From the records below, please repeat exactly the line that has "Relaxed structures from", the line that has "Hf 7.135 4.955 11.114", and every line between them, and nothing else.

#### Supplied data ####

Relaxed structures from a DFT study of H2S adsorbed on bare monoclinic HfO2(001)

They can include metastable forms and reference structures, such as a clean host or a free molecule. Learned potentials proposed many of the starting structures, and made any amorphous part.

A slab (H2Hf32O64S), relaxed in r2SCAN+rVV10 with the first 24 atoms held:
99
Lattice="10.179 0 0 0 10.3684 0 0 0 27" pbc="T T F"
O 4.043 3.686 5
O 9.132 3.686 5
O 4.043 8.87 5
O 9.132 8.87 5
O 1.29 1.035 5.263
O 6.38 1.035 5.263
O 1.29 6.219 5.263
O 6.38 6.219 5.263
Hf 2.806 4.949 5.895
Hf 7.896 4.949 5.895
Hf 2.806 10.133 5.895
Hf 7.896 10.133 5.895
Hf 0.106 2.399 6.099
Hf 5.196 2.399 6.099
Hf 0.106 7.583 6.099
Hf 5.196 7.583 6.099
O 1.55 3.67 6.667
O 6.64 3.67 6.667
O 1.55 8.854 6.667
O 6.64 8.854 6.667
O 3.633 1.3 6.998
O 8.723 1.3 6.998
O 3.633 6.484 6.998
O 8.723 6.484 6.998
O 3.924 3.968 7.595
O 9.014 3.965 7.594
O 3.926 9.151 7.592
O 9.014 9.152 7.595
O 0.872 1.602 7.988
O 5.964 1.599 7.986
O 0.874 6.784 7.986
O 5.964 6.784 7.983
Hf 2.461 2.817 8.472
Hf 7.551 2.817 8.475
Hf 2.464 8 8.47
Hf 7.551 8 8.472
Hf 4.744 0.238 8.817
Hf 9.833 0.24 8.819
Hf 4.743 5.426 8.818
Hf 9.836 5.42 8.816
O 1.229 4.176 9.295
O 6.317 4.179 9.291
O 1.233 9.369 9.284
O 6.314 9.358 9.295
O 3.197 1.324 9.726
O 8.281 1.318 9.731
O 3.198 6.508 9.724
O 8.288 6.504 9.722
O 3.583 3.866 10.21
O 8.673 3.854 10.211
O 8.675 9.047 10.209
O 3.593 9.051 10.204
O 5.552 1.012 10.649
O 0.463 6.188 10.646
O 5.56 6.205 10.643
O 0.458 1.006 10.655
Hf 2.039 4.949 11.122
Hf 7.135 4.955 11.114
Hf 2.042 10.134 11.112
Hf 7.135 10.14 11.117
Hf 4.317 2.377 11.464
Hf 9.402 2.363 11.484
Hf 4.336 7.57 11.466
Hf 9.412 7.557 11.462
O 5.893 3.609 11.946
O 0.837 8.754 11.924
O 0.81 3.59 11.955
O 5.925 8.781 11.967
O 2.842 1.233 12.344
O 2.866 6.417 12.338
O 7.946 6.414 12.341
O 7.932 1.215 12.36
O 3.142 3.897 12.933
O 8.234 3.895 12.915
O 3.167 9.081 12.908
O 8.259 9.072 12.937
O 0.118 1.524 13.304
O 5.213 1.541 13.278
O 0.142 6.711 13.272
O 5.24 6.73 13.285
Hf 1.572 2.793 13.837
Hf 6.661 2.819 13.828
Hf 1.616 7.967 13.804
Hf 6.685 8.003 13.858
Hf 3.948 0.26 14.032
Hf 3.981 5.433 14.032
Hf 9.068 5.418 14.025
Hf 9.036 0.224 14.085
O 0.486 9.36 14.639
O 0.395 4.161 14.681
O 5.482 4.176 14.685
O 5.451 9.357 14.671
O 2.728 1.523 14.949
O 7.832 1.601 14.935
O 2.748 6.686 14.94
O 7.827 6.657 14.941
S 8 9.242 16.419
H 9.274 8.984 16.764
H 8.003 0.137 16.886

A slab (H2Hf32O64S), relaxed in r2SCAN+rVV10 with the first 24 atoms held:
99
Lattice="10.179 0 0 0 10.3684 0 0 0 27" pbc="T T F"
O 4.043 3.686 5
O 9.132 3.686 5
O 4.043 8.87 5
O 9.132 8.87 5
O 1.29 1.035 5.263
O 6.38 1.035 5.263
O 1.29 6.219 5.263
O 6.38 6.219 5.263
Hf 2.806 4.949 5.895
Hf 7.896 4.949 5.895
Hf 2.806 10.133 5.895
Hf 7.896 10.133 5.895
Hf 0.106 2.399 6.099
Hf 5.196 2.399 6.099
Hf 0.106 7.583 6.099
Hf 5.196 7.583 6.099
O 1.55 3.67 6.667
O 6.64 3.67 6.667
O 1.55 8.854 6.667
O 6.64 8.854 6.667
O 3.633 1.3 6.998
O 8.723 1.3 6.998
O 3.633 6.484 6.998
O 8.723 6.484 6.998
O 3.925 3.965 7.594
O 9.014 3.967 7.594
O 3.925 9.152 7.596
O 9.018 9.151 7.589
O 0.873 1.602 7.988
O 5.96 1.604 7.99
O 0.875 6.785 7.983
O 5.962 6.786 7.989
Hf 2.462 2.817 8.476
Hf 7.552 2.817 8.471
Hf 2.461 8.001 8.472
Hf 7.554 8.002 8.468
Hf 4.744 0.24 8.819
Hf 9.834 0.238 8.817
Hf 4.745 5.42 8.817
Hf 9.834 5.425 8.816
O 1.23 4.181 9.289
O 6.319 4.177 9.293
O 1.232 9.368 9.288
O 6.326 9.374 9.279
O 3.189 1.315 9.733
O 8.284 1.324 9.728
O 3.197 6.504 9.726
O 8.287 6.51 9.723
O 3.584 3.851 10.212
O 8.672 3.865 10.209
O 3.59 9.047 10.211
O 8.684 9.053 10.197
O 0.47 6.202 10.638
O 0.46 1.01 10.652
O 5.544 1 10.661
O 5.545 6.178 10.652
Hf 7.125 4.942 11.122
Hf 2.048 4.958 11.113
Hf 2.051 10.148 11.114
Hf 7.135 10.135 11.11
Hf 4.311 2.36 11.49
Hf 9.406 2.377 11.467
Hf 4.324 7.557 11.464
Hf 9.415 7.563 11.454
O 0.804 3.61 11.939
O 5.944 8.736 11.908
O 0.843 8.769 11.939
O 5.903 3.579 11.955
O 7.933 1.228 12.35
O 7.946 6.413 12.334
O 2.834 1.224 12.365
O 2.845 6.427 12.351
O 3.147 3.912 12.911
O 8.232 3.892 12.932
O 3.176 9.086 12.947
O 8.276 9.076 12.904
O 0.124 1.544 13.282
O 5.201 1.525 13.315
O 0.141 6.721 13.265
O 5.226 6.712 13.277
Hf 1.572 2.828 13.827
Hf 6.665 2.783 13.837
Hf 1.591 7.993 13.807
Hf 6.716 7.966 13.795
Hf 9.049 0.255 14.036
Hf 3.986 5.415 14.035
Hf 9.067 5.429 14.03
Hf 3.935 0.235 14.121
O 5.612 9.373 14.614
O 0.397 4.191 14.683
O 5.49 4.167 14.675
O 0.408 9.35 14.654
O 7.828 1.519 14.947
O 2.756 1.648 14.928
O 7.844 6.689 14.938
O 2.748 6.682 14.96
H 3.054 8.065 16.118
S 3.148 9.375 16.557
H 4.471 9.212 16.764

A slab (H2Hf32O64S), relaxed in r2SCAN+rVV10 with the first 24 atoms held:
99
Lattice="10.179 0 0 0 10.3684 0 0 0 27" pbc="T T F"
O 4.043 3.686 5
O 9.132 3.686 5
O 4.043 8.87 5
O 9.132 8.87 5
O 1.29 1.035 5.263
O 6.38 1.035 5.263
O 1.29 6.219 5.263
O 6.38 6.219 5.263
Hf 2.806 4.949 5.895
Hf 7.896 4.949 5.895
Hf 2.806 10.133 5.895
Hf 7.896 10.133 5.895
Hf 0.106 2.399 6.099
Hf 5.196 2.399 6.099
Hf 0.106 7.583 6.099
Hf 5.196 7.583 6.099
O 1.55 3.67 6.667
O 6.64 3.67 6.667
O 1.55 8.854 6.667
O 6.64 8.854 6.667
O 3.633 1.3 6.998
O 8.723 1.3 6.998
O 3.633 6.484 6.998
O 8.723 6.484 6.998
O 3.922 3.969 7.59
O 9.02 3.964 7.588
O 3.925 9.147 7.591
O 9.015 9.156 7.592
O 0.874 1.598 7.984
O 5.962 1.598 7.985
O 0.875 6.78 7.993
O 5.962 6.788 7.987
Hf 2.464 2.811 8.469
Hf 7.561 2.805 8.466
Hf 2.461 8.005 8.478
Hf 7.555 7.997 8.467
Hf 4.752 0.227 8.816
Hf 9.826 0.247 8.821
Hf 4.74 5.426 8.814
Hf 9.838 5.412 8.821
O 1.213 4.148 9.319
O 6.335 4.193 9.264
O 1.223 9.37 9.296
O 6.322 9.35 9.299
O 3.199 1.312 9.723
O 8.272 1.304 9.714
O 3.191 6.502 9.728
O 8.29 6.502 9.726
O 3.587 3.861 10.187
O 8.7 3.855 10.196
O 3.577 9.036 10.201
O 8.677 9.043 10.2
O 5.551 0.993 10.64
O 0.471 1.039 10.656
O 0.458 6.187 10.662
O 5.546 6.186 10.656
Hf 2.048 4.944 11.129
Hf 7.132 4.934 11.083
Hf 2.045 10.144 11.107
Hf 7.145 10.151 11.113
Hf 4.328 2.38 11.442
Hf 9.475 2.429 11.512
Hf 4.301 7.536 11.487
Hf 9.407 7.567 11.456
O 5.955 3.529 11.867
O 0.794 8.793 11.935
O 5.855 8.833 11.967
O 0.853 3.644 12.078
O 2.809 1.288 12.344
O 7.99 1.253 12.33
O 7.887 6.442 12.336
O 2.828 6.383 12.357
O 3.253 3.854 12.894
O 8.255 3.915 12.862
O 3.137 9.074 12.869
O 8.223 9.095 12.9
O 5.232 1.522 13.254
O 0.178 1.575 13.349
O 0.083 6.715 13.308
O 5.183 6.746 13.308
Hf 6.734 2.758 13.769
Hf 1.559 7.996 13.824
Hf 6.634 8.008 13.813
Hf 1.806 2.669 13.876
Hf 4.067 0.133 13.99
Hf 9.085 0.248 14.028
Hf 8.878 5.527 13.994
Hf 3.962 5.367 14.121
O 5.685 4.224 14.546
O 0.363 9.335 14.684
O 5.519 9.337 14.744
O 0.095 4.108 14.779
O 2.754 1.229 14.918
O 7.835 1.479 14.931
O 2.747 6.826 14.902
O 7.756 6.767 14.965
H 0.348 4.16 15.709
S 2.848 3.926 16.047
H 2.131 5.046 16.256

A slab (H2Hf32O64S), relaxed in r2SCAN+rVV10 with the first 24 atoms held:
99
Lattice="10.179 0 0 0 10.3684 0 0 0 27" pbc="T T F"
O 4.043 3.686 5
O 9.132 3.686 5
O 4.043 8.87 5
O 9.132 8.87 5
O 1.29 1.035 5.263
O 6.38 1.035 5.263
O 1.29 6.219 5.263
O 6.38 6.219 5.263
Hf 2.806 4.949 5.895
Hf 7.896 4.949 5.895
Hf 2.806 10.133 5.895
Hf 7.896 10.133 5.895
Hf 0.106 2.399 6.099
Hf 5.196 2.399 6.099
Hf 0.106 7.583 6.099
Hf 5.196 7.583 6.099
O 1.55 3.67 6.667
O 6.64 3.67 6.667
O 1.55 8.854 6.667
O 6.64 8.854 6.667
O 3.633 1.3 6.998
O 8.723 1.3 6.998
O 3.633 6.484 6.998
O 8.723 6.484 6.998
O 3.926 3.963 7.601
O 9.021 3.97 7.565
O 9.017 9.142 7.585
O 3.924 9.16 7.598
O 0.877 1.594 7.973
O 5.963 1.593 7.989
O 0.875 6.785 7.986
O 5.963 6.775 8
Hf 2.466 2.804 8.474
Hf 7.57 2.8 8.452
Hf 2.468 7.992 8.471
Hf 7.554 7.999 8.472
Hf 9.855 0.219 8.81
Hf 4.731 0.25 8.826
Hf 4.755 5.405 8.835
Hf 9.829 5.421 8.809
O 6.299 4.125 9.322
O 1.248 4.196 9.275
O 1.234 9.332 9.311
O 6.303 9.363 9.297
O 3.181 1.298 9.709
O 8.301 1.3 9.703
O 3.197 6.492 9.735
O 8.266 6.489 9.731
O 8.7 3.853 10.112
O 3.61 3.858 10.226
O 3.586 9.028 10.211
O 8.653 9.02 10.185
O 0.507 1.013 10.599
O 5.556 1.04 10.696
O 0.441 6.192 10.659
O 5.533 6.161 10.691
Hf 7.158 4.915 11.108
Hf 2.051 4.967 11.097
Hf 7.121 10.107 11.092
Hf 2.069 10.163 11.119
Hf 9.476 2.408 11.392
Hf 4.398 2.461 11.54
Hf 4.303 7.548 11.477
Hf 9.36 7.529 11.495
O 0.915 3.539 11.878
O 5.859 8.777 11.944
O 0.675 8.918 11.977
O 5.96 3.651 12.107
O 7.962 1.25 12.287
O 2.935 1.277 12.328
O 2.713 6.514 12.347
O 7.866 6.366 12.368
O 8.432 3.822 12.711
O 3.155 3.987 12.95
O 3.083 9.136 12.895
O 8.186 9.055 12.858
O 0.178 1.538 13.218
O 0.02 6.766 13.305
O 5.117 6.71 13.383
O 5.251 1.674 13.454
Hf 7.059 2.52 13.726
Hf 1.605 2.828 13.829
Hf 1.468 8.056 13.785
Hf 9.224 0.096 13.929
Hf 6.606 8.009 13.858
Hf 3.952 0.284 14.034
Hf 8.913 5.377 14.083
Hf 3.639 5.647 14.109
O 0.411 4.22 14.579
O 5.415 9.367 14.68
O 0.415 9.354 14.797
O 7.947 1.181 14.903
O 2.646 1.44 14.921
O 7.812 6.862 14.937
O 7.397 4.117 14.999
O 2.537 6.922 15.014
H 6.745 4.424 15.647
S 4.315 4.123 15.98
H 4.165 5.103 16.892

####
#### Supplied data ####

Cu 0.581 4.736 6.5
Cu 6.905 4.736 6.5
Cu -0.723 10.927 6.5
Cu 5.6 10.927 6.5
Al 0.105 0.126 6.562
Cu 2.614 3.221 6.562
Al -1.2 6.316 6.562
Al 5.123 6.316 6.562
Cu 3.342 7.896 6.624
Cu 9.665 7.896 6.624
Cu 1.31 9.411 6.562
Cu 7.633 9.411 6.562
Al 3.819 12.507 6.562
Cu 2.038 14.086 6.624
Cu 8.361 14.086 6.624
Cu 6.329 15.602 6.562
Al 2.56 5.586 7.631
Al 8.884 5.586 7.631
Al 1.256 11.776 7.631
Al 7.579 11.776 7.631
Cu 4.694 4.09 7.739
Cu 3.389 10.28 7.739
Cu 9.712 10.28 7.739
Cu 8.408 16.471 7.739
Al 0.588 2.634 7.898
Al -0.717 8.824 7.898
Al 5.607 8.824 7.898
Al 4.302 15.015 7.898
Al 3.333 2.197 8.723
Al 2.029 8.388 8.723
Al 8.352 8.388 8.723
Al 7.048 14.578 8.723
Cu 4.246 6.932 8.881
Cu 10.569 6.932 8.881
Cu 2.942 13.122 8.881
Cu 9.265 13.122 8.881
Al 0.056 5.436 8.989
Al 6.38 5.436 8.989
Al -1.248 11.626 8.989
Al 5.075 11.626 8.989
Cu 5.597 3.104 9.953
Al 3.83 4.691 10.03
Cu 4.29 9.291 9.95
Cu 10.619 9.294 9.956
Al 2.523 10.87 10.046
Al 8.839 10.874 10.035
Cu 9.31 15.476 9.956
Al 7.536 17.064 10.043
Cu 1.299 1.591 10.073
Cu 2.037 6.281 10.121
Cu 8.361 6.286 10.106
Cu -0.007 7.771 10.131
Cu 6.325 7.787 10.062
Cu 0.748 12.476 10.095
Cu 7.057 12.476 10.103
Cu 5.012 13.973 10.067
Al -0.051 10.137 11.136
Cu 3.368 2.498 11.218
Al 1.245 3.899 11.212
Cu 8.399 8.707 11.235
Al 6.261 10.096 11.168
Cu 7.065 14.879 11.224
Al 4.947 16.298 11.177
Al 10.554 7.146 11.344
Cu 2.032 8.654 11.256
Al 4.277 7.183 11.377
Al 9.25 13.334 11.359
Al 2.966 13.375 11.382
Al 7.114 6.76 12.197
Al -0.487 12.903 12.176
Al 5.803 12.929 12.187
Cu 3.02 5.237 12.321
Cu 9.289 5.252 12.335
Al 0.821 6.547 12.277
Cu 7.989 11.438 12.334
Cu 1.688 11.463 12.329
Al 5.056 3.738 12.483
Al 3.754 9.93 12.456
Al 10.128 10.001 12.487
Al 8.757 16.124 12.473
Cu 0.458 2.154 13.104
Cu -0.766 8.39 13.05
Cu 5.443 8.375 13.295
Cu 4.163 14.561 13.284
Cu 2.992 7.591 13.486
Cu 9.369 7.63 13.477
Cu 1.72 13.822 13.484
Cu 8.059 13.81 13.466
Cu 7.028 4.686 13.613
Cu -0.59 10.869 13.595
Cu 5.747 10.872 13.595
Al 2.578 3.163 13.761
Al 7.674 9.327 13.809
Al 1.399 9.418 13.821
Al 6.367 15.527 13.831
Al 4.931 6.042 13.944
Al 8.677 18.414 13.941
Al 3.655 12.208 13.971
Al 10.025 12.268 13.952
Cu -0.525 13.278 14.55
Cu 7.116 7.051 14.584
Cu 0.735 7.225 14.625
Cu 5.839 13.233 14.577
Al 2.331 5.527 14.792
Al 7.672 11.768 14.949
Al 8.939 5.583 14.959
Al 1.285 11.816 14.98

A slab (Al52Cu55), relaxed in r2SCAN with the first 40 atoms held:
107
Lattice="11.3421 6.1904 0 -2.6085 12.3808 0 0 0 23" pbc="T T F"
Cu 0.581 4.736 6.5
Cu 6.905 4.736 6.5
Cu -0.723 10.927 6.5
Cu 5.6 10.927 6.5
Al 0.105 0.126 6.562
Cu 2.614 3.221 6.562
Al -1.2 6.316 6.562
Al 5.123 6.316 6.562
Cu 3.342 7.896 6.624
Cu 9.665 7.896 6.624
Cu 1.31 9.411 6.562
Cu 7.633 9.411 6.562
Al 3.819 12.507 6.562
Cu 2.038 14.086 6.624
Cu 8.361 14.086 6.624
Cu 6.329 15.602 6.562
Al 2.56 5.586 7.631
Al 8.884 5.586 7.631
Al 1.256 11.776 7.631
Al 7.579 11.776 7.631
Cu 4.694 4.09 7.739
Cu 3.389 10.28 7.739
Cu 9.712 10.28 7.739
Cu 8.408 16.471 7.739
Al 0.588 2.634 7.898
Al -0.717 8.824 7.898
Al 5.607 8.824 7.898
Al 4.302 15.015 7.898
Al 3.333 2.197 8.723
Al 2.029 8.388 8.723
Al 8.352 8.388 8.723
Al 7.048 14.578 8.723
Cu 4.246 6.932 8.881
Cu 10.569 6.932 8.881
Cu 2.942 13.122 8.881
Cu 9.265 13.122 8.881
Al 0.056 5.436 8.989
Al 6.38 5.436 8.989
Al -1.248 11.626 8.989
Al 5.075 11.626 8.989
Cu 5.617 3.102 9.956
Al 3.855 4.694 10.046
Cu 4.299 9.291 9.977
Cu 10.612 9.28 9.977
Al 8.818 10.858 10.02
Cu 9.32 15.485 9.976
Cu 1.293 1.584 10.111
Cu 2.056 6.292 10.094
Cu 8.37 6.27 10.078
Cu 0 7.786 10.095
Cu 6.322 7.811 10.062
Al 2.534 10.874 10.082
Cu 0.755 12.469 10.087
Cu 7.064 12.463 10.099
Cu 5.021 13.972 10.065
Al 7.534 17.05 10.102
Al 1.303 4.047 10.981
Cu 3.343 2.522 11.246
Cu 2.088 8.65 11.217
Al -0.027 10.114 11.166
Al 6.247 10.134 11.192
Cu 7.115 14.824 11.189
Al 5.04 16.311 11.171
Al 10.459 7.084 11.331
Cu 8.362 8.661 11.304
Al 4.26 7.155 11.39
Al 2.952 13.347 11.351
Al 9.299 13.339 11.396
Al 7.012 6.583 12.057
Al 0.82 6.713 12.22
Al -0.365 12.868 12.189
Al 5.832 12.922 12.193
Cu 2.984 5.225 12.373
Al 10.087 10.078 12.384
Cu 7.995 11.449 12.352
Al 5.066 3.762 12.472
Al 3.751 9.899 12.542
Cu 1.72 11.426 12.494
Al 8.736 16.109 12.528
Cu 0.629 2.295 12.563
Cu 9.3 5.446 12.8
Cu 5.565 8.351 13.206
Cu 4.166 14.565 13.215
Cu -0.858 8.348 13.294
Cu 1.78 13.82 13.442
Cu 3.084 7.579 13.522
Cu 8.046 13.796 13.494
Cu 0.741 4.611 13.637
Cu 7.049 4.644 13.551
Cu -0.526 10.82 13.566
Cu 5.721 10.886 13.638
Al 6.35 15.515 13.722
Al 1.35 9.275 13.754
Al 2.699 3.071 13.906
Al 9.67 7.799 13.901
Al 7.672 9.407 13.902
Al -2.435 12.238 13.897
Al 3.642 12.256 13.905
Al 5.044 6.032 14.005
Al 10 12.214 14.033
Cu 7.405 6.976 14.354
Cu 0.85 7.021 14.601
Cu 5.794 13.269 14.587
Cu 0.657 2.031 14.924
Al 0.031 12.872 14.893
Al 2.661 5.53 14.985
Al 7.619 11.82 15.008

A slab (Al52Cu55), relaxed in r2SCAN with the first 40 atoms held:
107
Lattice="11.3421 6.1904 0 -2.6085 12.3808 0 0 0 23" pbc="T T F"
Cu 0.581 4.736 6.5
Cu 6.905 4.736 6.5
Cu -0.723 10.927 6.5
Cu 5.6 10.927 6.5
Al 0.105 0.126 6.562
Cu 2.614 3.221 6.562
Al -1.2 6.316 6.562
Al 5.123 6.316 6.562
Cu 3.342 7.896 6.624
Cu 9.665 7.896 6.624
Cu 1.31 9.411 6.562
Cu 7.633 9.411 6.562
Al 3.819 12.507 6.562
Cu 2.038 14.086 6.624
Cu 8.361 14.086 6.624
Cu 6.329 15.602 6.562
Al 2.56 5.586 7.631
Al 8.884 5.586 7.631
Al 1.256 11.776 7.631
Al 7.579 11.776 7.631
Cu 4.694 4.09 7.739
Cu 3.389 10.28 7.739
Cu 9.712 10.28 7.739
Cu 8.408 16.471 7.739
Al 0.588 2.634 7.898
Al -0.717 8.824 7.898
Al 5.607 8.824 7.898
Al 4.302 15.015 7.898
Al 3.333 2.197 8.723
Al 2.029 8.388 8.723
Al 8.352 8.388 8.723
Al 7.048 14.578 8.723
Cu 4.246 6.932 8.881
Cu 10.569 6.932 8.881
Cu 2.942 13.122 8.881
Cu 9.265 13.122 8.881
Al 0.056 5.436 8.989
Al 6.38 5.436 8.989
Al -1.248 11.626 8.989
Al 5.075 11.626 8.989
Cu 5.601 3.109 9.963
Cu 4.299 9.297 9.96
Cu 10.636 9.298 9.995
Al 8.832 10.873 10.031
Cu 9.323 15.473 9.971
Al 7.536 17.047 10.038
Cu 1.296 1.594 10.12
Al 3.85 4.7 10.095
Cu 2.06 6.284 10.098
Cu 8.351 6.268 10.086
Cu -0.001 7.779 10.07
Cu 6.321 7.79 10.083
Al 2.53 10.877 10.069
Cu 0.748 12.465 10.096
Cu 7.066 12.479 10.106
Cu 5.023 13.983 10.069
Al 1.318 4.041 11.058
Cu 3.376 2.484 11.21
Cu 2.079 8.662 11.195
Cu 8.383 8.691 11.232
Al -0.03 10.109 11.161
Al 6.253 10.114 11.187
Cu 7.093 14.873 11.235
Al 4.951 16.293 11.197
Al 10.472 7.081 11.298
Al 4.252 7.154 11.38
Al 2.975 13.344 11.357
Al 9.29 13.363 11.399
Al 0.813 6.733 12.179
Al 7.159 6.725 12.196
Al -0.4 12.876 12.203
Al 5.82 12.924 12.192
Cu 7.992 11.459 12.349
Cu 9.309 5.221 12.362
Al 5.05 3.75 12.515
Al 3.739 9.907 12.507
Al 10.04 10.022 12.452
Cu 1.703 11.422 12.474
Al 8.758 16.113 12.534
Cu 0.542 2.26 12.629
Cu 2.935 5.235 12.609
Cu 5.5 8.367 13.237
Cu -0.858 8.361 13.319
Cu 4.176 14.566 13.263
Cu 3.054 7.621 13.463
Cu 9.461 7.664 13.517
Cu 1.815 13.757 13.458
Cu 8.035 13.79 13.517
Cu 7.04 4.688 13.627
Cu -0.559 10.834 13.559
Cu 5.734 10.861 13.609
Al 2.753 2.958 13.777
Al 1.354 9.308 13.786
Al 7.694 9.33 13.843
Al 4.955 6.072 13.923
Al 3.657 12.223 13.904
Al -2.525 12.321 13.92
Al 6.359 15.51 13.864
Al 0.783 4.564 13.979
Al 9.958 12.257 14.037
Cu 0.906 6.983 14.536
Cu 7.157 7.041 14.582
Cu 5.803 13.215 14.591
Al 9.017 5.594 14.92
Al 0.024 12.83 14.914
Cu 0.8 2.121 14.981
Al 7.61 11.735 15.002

####

Response area:
Relaxed structures from a DFT study of H2S adsorbed on bare monoclinic HfO2(001)

They can include metastable forms and reference structures, such as a clean host or a free molecule. Learned potentials proposed many of the starting structures, and made any amorphous part.

A slab (H2Hf32O64S), relaxed in r2SCAN+rVV10 with the first 24 atoms held:
99
Lattice="10.179 0 0 0 10.3684 0 0 0 27" pbc="T T F"
O 4.043 3.686 5
O 9.132 3.686 5
O 4.043 8.87 5
O 9.132 8.87 5
O 1.29 1.035 5.263
O 6.38 1.035 5.263
O 1.29 6.219 5.263
O 6.38 6.219 5.263
Hf 2.806 4.949 5.895
Hf 7.896 4.949 5.895
Hf 2.806 10.133 5.895
Hf 7.896 10.133 5.895
Hf 0.106 2.399 6.099
Hf 5.196 2.399 6.099
Hf 0.106 7.583 6.099
Hf 5.196 7.583 6.099
O 1.55 3.67 6.667
O 6.64 3.67 6.667
O 1.55 8.854 6.667
O 6.64 8.854 6.667
O 3.633 1.3 6.998
O 8.723 1.3 6.998
O 3.633 6.484 6.998
O 8.723 6.484 6.998
O 3.924 3.968 7.595
O 9.014 3.965 7.594
O 3.926 9.151 7.592
O 9.014 9.152 7.595
O 0.872 1.602 7.988
O 5.964 1.599 7.986
O 0.874 6.784 7.986
O 5.964 6.784 7.983
Hf 2.461 2.817 8.472
Hf 7.551 2.817 8.475
Hf 2.464 8 8.47
Hf 7.551 8 8.472
Hf 4.744 0.238 8.817
Hf 9.833 0.24 8.819
Hf 4.743 5.426 8.818
Hf 9.836 5.42 8.816
O 1.229 4.176 9.295
O 6.317 4.179 9.291
O 1.233 9.369 9.284
O 6.314 9.358 9.295
O 3.197 1.324 9.726
O 8.281 1.318 9.731
O 3.198 6.508 9.724
O 8.288 6.504 9.722
O 3.583 3.866 10.21
O 8.673 3.854 10.211
O 8.675 9.047 10.209
O 3.593 9.051 10.204
O 5.552 1.012 10.649
O 0.463 6.188 10.646
O 5.56 6.205 10.643
O 0.458 1.006 10.655
Hf 2.039 4.949 11.122
Hf 7.135 4.955 11.114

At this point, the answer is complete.